Transcribe word for word the lines below from the line with "ML-r2SCAN+rVV10 with HSE06 band edges predicts that IrGe(001)" through the line with "# A fitted model's", ends included.
____ Data excerpts
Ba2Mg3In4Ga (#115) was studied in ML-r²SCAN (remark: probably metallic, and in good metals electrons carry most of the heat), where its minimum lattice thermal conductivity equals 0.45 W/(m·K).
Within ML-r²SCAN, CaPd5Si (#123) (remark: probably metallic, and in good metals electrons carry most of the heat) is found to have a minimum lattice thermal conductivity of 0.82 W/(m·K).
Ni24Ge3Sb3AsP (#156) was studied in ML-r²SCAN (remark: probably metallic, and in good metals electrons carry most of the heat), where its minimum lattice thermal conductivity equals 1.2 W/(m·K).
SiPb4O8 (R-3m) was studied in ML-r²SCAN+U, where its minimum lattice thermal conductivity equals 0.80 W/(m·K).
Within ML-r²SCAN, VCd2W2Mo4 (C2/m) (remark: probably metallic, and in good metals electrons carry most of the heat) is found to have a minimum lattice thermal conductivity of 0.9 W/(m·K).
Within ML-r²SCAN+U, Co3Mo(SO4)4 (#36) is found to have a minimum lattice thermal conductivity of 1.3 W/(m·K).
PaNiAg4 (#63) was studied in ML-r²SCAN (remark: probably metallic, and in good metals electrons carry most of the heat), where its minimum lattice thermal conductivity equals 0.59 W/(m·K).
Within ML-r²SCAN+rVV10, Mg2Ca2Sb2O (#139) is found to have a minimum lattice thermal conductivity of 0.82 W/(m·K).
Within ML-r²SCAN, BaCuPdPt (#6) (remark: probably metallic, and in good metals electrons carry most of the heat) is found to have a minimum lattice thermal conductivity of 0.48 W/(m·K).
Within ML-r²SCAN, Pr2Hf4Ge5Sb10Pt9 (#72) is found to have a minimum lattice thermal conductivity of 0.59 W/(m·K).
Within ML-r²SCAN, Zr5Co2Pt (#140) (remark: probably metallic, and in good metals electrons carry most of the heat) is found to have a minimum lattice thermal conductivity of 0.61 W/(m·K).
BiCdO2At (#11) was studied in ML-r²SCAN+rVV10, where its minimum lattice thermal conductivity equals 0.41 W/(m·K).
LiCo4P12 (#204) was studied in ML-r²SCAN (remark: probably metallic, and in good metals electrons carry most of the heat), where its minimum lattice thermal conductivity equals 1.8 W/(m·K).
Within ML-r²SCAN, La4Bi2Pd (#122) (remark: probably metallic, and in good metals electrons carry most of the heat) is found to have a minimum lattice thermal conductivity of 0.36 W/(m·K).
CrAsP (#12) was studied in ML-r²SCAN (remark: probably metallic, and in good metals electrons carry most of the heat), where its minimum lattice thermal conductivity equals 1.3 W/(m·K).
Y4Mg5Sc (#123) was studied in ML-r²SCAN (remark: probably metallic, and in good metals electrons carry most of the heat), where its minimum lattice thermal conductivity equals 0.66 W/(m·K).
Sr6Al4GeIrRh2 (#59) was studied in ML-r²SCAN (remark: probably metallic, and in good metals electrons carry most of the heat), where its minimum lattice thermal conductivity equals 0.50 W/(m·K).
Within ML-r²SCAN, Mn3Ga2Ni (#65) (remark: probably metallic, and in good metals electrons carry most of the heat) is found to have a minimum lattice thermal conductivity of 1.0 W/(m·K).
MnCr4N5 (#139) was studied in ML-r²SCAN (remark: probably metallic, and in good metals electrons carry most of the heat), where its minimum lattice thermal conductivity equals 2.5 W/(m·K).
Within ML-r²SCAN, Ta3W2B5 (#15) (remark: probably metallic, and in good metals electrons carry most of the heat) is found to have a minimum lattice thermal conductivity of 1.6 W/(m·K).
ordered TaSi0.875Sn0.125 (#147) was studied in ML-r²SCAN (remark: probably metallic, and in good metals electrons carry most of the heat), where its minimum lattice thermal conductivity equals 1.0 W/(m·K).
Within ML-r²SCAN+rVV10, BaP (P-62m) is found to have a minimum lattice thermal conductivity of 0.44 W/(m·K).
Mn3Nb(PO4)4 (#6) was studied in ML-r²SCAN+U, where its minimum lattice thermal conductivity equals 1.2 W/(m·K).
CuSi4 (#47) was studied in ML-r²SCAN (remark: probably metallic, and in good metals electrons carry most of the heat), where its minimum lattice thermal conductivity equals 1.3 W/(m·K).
________
____ Data excerpts
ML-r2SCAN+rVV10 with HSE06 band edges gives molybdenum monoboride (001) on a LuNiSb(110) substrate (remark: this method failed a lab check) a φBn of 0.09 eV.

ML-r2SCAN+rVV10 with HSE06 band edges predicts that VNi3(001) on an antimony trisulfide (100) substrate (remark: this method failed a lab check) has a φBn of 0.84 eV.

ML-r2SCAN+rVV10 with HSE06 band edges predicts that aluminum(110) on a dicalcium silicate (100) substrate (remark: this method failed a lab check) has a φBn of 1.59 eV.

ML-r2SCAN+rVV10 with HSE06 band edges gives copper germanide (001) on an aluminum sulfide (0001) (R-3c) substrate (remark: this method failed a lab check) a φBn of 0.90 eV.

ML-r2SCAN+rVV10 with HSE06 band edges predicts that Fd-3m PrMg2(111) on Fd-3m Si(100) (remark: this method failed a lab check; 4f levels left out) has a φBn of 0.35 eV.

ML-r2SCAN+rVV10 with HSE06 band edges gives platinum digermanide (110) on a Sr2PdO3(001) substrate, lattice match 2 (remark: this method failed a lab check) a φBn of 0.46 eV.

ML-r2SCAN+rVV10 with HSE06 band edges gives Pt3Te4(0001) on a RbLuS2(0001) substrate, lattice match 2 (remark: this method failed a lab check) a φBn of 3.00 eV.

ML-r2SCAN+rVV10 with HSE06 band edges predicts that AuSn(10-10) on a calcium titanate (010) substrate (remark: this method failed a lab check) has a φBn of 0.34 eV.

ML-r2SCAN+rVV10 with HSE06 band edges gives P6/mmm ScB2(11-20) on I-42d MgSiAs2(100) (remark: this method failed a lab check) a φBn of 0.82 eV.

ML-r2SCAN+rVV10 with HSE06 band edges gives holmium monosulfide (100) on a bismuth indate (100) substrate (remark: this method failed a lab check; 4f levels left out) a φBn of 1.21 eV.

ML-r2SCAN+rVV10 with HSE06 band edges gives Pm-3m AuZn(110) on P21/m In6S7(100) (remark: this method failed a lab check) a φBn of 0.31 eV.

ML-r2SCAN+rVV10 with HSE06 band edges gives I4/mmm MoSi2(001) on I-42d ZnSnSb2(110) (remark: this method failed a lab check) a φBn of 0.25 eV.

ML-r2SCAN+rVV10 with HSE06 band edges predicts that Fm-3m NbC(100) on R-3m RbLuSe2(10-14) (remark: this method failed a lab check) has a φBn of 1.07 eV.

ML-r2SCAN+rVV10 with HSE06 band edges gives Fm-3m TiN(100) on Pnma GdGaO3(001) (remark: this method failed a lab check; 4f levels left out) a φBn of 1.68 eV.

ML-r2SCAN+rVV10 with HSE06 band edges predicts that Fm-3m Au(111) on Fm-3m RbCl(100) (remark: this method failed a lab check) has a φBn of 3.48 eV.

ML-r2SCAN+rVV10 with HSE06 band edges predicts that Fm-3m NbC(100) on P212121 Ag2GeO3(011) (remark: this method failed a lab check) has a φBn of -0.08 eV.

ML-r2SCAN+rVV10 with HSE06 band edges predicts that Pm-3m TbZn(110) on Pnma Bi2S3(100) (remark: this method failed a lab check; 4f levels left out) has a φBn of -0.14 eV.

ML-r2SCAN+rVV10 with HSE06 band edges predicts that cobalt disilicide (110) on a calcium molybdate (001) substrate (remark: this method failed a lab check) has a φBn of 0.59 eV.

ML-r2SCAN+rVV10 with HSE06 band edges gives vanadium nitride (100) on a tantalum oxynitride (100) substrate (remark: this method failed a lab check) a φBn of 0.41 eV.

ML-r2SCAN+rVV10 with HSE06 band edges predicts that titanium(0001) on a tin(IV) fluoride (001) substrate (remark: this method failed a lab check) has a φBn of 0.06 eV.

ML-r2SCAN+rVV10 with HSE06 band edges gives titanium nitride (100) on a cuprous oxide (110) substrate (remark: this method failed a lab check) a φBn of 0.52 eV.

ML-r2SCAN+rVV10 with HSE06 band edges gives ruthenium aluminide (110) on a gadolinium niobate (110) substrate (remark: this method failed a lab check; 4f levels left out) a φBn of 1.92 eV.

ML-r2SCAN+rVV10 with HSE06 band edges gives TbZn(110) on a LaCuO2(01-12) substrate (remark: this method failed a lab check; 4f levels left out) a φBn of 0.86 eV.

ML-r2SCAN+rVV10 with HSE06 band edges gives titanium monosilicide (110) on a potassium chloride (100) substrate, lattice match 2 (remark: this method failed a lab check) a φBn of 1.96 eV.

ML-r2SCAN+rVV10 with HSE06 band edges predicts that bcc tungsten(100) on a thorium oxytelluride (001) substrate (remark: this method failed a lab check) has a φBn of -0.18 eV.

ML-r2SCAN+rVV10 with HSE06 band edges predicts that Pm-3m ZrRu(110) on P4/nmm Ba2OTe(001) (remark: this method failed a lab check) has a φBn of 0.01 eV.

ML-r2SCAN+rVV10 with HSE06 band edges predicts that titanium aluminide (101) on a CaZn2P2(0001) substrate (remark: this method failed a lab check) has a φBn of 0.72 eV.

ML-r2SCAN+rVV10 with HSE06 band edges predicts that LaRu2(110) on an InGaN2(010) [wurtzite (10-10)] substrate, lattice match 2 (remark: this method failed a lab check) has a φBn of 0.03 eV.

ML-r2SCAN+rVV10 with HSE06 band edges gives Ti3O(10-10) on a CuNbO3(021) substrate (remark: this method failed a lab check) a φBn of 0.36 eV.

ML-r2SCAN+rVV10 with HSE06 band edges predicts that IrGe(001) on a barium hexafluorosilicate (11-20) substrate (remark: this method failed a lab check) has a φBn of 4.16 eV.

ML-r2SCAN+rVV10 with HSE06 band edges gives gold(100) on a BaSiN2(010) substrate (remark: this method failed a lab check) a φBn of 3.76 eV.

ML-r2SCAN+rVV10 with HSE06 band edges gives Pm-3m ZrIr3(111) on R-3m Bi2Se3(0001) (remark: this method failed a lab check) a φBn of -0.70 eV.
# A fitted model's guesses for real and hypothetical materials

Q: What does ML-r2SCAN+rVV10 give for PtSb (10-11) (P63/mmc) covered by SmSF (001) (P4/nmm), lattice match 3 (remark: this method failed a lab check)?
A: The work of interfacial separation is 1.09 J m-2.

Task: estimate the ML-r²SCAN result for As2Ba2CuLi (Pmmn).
________
Response.
ML-r2SCAN+rVV10 with HSE06 band edges predicts that IrGe(001) on a barium hexafluorosilicate (11-20) substrate (remark: this method failed a lab check) has a φBn of 4.16 eV.

ML-r2SCAN+rVV10 with HSE06 band edges gives gold(100) on a BaSiN2(010) substrate (remark: this method failed a lab check) a φBn of 3.76 eV.

ML-r2SCAN+rVV10 with HSE06 band edges gives Pm-3m ZrIr3(111) on R-3m Bi2Se3(0001) (remark: this method failed a lab check) a φBn of -0.70 eV.
# A fitted model's guesses for real and hypothetical materials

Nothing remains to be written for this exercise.